# PROBLEM REQUIREMENTS
I would like each line of the data that holds the word "orthorhombic" copied out.

# DATA LISTING
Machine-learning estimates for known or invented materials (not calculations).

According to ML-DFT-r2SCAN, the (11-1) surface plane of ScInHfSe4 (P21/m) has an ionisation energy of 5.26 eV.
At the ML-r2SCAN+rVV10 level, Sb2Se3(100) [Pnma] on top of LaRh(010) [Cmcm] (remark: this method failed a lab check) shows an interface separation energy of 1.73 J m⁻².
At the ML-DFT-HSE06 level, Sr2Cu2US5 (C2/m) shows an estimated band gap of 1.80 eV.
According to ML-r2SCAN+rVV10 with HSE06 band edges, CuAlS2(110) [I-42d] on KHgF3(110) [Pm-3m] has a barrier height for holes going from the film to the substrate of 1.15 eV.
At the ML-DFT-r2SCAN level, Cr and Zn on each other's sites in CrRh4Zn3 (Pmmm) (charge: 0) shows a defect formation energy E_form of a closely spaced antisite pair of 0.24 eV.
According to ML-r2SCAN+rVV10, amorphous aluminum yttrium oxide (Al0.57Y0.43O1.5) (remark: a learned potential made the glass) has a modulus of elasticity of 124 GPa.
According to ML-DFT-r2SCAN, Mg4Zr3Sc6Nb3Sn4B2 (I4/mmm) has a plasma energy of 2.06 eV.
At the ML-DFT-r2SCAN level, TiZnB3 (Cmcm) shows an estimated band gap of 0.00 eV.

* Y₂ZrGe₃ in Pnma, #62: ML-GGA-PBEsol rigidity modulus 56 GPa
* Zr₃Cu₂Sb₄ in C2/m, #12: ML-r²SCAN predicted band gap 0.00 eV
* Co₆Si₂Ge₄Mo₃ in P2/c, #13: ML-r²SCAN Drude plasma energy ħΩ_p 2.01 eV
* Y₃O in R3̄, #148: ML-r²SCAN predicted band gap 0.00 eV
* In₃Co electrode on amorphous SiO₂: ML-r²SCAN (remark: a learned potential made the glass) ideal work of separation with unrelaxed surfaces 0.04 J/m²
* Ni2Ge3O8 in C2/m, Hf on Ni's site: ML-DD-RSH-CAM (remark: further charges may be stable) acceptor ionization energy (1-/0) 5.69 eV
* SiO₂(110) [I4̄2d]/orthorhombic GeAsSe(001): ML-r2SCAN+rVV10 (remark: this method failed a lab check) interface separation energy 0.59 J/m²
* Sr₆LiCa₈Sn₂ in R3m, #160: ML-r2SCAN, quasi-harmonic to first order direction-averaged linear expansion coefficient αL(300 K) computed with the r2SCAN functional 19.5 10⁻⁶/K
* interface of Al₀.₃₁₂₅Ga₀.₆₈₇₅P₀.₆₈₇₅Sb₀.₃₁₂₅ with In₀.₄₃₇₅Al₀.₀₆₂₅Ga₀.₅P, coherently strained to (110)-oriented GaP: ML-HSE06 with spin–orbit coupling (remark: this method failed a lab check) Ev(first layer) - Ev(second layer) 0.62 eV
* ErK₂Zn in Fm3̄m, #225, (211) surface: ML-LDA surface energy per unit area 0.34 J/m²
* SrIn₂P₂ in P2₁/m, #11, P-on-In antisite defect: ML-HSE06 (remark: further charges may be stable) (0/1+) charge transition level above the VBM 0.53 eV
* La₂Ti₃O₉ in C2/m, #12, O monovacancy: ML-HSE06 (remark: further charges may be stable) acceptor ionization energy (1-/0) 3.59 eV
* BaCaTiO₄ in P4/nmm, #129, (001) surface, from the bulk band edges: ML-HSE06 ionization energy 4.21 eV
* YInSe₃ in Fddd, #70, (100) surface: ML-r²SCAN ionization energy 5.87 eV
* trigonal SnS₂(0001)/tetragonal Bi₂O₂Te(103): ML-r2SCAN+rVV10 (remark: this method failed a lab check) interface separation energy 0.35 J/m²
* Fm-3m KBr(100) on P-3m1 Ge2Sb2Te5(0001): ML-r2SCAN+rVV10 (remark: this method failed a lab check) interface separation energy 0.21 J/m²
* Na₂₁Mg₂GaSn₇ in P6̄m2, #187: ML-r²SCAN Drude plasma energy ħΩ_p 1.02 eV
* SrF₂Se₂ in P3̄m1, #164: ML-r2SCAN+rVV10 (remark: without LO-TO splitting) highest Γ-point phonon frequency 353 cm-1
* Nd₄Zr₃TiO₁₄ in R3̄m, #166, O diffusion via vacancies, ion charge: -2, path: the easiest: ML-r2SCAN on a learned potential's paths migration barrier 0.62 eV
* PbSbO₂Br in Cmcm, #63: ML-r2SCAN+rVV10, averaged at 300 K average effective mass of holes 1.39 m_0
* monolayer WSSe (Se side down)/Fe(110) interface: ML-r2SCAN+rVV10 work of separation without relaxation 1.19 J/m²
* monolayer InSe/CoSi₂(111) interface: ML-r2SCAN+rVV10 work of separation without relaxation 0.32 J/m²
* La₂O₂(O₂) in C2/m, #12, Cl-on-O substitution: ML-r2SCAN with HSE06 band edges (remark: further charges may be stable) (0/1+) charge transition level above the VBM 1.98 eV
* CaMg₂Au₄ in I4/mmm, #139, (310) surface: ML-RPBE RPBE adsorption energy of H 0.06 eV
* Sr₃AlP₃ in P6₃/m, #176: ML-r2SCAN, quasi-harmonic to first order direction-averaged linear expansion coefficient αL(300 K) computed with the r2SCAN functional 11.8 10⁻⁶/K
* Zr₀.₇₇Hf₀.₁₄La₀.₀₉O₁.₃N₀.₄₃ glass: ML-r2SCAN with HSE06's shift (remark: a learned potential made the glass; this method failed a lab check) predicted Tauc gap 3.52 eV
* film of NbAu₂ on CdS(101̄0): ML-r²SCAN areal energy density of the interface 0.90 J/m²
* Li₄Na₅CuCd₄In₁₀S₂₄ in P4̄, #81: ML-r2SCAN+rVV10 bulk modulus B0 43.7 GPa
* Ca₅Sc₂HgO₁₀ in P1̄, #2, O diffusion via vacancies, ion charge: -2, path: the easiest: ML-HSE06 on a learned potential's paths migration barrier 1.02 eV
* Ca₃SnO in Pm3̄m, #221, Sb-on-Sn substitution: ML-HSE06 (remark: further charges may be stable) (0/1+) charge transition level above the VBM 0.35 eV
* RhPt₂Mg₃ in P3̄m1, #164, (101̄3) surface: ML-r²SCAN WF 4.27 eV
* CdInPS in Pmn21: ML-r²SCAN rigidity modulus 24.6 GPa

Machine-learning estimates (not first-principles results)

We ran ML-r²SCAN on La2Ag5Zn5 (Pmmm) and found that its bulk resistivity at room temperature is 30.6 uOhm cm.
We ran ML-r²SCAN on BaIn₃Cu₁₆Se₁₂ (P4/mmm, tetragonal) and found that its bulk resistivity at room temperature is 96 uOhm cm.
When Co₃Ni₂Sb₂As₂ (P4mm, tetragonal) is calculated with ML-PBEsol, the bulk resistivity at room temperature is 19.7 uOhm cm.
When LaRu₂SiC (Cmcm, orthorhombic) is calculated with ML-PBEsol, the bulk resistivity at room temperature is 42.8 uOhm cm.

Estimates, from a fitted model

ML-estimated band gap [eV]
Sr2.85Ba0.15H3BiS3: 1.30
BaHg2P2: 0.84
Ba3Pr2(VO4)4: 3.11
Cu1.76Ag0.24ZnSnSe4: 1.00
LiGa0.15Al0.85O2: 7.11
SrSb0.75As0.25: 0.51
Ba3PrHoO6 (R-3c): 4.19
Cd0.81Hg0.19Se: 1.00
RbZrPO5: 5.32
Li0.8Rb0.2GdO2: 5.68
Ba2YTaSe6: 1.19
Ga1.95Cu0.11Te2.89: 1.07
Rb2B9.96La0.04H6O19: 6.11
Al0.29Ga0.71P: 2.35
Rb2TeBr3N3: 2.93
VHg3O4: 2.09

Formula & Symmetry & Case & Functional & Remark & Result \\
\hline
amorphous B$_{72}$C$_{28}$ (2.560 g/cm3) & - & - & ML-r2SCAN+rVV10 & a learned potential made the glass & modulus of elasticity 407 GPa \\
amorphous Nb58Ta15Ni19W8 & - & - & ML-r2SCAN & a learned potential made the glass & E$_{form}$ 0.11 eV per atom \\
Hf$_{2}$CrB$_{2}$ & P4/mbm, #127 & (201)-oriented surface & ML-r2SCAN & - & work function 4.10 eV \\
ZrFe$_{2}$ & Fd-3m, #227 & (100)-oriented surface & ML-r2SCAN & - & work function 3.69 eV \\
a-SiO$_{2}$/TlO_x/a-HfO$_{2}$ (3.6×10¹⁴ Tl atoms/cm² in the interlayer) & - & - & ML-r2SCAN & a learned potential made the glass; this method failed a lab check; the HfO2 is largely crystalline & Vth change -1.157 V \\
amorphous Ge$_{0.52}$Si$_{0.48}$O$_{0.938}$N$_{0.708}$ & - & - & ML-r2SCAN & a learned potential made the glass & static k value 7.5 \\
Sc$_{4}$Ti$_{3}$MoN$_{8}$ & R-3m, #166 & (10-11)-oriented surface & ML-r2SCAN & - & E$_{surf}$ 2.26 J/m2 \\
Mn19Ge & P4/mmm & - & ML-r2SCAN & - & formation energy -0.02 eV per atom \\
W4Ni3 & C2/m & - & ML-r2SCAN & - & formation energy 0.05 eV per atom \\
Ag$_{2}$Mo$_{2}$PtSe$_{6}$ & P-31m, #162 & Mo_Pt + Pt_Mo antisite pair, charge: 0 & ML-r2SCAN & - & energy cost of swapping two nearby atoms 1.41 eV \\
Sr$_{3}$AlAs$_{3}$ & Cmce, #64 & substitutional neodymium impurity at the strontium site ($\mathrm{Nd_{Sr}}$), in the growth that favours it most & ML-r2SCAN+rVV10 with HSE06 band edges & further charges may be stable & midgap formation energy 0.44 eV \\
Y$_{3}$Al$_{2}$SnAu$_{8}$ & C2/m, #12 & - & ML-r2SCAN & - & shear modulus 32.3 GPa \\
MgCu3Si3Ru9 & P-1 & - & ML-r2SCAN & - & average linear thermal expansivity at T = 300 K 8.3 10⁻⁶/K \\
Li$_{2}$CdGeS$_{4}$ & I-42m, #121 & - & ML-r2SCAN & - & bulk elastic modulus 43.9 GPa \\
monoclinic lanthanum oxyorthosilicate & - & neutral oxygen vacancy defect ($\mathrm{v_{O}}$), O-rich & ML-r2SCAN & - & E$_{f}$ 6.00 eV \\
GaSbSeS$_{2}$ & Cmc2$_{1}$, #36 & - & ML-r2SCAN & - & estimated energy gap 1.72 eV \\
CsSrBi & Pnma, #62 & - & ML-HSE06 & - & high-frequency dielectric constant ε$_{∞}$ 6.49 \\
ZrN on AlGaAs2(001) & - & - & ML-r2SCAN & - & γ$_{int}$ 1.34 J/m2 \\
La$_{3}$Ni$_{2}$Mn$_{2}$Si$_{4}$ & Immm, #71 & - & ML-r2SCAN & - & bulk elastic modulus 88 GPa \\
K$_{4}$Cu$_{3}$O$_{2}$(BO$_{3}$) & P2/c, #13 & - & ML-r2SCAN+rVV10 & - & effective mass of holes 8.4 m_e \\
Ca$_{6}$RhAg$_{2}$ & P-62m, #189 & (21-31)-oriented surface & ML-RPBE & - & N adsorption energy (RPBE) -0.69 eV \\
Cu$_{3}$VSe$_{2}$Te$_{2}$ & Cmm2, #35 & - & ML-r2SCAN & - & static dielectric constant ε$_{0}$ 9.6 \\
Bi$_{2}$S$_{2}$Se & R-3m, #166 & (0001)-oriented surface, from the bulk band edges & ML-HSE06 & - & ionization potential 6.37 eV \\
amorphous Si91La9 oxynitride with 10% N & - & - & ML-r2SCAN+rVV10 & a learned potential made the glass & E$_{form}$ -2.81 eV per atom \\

# TASK ANSWER
* SiO₂(110) [I4̄2d]/orthorhombic GeAsSe(001): ML-r2SCAN+rVV10 (remark: this method failed a lab check) interface separation energy 0.59 J/m²
When LaRu₂SiC (Cmcm, orthorhombic) is calculated with ML-PBEsol, the bulk resistivity at room temperature is 42.8 uOhm cm.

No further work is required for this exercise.